EXERCISE OBJECTIVE => Every line of the data that contains the string "estimated" must be copied.

DATA FOR PROCESSING =>
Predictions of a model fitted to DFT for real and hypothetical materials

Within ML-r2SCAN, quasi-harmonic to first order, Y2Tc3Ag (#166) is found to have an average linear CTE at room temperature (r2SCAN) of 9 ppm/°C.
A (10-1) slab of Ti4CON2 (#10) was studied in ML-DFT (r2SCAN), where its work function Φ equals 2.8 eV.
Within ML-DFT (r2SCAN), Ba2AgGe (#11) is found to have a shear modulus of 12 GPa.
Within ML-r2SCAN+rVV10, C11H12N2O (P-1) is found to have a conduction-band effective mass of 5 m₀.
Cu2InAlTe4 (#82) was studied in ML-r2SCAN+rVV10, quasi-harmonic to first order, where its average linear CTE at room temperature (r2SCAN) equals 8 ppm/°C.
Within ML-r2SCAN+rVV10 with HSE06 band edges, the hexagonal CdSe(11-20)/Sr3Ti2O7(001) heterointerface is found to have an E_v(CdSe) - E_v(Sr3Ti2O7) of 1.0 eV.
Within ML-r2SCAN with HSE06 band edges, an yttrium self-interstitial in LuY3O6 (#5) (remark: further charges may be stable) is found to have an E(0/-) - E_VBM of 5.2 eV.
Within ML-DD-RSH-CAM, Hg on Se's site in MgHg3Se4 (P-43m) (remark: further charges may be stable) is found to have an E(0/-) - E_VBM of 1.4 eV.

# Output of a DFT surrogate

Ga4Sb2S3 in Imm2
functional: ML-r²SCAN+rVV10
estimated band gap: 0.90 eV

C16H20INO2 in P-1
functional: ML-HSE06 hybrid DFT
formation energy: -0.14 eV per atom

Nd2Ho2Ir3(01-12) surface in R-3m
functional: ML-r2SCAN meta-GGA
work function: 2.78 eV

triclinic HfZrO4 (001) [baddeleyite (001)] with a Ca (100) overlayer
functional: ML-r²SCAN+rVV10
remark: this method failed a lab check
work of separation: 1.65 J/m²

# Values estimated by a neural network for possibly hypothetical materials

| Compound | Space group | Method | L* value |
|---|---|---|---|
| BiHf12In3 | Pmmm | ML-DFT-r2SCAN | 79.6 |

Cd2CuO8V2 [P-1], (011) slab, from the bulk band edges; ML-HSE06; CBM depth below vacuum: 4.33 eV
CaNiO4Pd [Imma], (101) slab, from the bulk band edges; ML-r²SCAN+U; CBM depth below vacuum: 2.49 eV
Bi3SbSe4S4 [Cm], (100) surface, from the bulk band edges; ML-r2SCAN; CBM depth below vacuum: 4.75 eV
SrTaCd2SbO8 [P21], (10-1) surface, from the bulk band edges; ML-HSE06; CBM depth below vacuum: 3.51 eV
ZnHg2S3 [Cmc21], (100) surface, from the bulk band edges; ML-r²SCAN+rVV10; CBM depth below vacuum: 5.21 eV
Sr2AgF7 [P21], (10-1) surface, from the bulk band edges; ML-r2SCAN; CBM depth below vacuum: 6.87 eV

OUTPUT BELOW =>
estimated band gap: 0.90 eV
# Values estimated by a neural network for possibly hypothetical materials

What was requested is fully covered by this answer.